• [To do] Each record must appear in the answer exactly as given.

• [Information given]
First-principles data

| formula | symmetry | case | theory | remark | result |
|---|---|---|---|---|---|
| TaRhCu2Ni2 | Imm2 | - | r²SCAN | - | calculated density 11.95 g/cc; average nearest-neighbor distance 2.464 Å; cell parameter a 4.680 Å; length of lattice vector b 4.726 Å; length of lattice vector c 6.638 Å; avg. distance from Ni to its 6 NNs 2.354 Å |
| AgInSeTe | Cc | (010) facet, 13.3 Å thick film | HSE | - | average nearest-neighbor distance 2.662 Å; slab thickness between the outermost nuclei 12.24 Å; smallest interatomic separation 2.576 Å |
| ZrTiN | C2/m | (001) surface, 14.8 Å film | r²SCAN | - | electron work function 3.75 eV |
| Cd3O2Cl2 | P2_1/c | (001) facet, 11.9 Å thick film | HSE | - | calculated smallest direct gap 2.926 eV |
| In2B5N7 | Cm | - | r²SCAN | - | cell parameter a 14.08 Å; length of lattice vector b 2.709 Å; length of lattice vector c 6.617 Å; lattice parameter β (conventional cell) 112.4 degrees |
| VNi | - | slab model of the (110) surface, around 9 Å thick, {100} surface in the parent cubic setting | GGA-PBEsol | - | calculated E_g 0.00 eV |
| In6Te2Se3S | P3m1 | - | HSE06+D3(BJ) | - | calculated width of the largest electronic gap close to E_F 0.923 eV; calculated HOMO-LUMO gap 0.923 eV |
| RuRh2Pd | P4/mmm | (110) facet, 3.8 Å thick film | r²SCAN | - | average nearest-neighbor distance 2.539 Å; slab thickness between the outermost nuclei 1.975 Å; smallest interatomic separation 2.426 Å |
| Cs2Hg2Br2I3Cl | Pm | - | HSE12 | doubtful: it includes the strain energy of another functional's geometry | CsHgBrI2–CsHgBrCl2 mixing energy (P21/m endmembers as reference) 2.755 meV per atom |
| Hf2Zn3Ga | Pmm2 | neutral vacant zinc site (next to 1 Ga and 2 Zn), 36 atoms per supercell | r²SCAN | - | density of states N(E) averaged over approximately E_F ± 0.4 eV 0.436 states/eV per atom |
| MgHgTe2 | I-42d | (110) facet, 11.4 Å thick film | r2SCAN+D3(BJ) | - | surface energy σ 0.37 J m-2 |
| HfZrW2C4 | C2/m | neutral C vacancy (next to 1 Hf, 3 W and 2 Zr), 32-atom cell | HSE | - | density of states N(E) averaged over approximately E_F ± 0.4 eV 0.246 states/eV per atom |
| Zr2FePd | P4/mmm | (110) surface, 4.5 Å film | r²SCAN | - | average nearest-neighbor distance 2.592 Å; slab thickness between the outermost nuclei 2.371 Å; smallest interatomic separation 2.542 Å |
| Cu3Ge | Pm-3m | (311) facet, 5.5 Å thick film | HSE | doubtful: it includes the strain energy of another functional's geometry | surface energy σ 1.20 J m-2 |
| V2Ru | I4/mmm | neutral B interstitial, 27-atom cell | mBEEF | - | density of states N(E) averaged over approximately E_F ± 0.4 eV 0.802 states/eV per atom |
| La3Au8In3 | C2/m | neutral indium-on-lanthanum antisite defect (18-fold site), 28 atoms per supercell | HSE | - | density of states N(E) averaged over approximately E_F ± 0.4 eV 0.398 states/eV per atom |
| cubic CdO2 | Pa-3 | neutral Cd vacancy, 24-atom cell | GGA-PBEsol | doubtful: the moment doesn't fit the electron count, so bands are partly filled on this k-mesh | net μ_spin per cell 1.482 μB; maximum atom-resolved spin moment 0.085 μB |
| V-phase Sc2AlSi2 | - | (100) facet, 19.6 Å thick film | GGA-PBEsol | - | electron work function 3.58 eV |
| TaNb4V2N7 | P-6m2 | - | r²SCAN | - | cell parameter a 2.899 Å; length of lattice vector c 19.67 Å |
| LaCo4B | P6/mmm | nickel at the cobalt position (6-fold site), Ni doping level: 12.5% | HSE12s | doubtful: the cell isn't fully relaxed | density of states N(E) averaged over approximately E_F ± 0.4 eV 0.428 states/eV per atom; spin polarization near the Fermi level -12.73 %; net μ_spin per cell 12.72 μB; maximum atom-resolved spin moment 2.550 μB |
| NbAu4 | I4/m | (110) surface, 4.5 Å film | HSE | doubtful: it includes the strain energy of another functional's geometry | surface energy σ 1.17 J m-2 |
| La8AgSn2 | C2/m | - | PET-MAD-S 1.6 (machine-learned potential) | doubtful: it relaxed to a cell whose proportions differ from the given one's by over 8% | V/N 31.7 Å^3/atom |
| D022 NbAl3 | - | cadmium at the aluminum position (site 2 of 2), 1-in-27 replacement | GGA-PBEsol | - | density of states N(E) averaged over approximately E_F ± 0.4 eV 0.224 states/eV per atom |
| CaAg3Ga2 | P6/mmm | - | HSE | - | density of states N(E) averaged over approximately E_F ± 0.4 eV 0.320 states/eV per atom |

• [Exercise output]
First-principles data

| formula | symmetry | case | theory | remark | result |
|---|---|---|---|---|---|
| TaRhCu2Ni2 | Imm2 | - | r²SCAN | - | calculated density 11.95 g/cc; average nearest-neighbor distance 2.464 Å; cell parameter a 4.680 Å; length of lattice vector b 4.726 Å; length of lattice vector c 6.638 Å; avg. distance from Ni to its 6 NNs 2.354 Å |
| AgInSeTe | Cc | (010) facet, 13.3 Å thick film | HSE | - | average nearest-neighbor distance 2.662 Å; slab thickness between the outermost nuclei 12.24 Å; smallest interatomic separation 2.576 Å |
| ZrTiN | C2/m | (001) surface, 14.8 Å film | r²SCAN | - | electron work function 3.75 eV |
| Cd3O2Cl2 | P2_1/c | (001) facet, 11.9 Å thick film | HSE | - | calculated smallest direct gap 2.926 eV |
| In2B5N7 | Cm | - | r²SCAN | - | cell parameter a 14.08 Å; length of lattice vector b 2.709 Å; length of lattice vector c 6.617 Å; lattice parameter β (conventional cell) 112.4 degrees |
| VNi | - | slab model of the (110) surface, around 9 Å thick, {100} surface in the parent cubic setting | GGA-PBEsol | - | calculated E_g 0.00 eV |
| In6Te2Se3S | P3m1 | - | HSE06+D3(BJ) | - | calculated width of the largest electronic gap close to E_F 0.923 eV; calculated HOMO-LUMO gap 0.923 eV |
| RuRh2Pd | P4/mmm | (110) facet, 3.8 Å thick film | r²SCAN | - | average nearest-neighbor distance 2.539 Å; slab thickness between the outermost nuclei 1.975 Å; smallest interatomic separation 2.426 Å |
| Cs2Hg2Br2I3Cl | Pm | - | HSE12 | doubtful: it includes the strain energy of another functional's geometry | CsHgBrI2–CsHgBrCl2 mixing energy (P21/m endmembers as reference) 2.755 meV per atom |
| Hf2Zn3Ga | Pmm2 | neutral vacant zinc site (next to 1 Ga and 2 Zn), 36 atoms per supercell | r²SCAN | - | density of states N(E) averaged over approximately E_F ± 0.4 eV 0.436 states/eV per atom |
| MgHgTe2 | I-42d | (110) facet, 11.4 Å thick film | r2SCAN+D3(BJ) | - | surface energy σ 0.37 J m-2 |
| HfZrW2C4 | C2/m | neutral C vacancy (next to 1 Hf, 3 W and 2 Zr), 32-atom cell | HSE | - | density of states N(E) averaged over approximately E_F ± 0.4 eV 0.246 states/eV per atom |
| Zr2FePd | P4/mmm | (110) surface, 4.5 Å film | r²SCAN | - | average nearest-neighbor distance 2.592 Å; slab thickness between the outermost nuclei 2.371 Å; smallest interatomic separation 2.542 Å |
| Cu3Ge | Pm-3m | (311) facet, 5.5 Å thick film | HSE | doubtful: it includes the strain energy of another functional's geometry | surface energy σ 1.20 J m-2 |
| V2Ru | I4/mmm | neutral B interstitial, 27-atom cell | mBEEF | - | density of states N(E) averaged over approximately E_F ± 0.4 eV 0.802 states/eV per atom |
| La3Au8In3 | C2/m | neutral indium-on-lanthanum antisite defect (18-fold site), 28 atoms per supercell | HSE | - | density of states N(E) averaged over approximately E_F ± 0.4 eV 0.398 states/eV per atom |
| cubic CdO2 | Pa-3 | neutral Cd vacancy, 24-atom cell | GGA-PBEsol | doubtful: the moment doesn't fit the electron count, so bands are partly filled on this k-mesh | net μ_spin per cell 1.482 μB; maximum atom-resolved spin moment 0.085 μB |
| V-phase Sc2AlSi2 | - | (100) facet, 19.6 Å thick film | GGA-PBEsol | - | electron work function 3.58 eV |
| TaNb4V2N7 | P-6m2 | - | r²SCAN | - | cell parameter a 2.899 Å; length of lattice vector c 19.67 Å |
| LaCo4B | P6/mmm | nickel at the cobalt position (6-fold site), Ni doping level: 12.5% | HSE12s | doubtful: the cell isn't fully relaxed | density of states N(E) averaged over approximately E_F ± 0.4 eV 0.428 states/eV per atom; spin polarization near the Fermi level -12.73 %; net μ_spin per cell 12.72 μB; maximum atom-resolved spin moment 2.550 μB |
| NbAu4 | I4/m | (110) surface, 4.5 Å film | HSE | doubtful: it includes the strain energy of another functional's geometry | surface energy σ 1.17 J m-2 |
| La8AgSn2 | C2/m | - | PET-MAD-S 1.6 (machine-learned potential) | doubtful: it relaxed to a cell whose proportions differ from the given one's by over 8% | V/N 31.7 Å^3/atom |
| D022 NbAl3 | - | cadmium at the aluminum position (site 2 of 2), 1-in-27 replacement | GGA-PBEsol | - | density of states N(E) averaged over approximately E_F ± 0.4 eV 0.224 states/eV per atom |
| CaAg3Ga2 | P6/mmm | - | HSE | - | density of states N(E) averaged over approximately E_F ± 0.4 eV 0.320 states/eV per atom |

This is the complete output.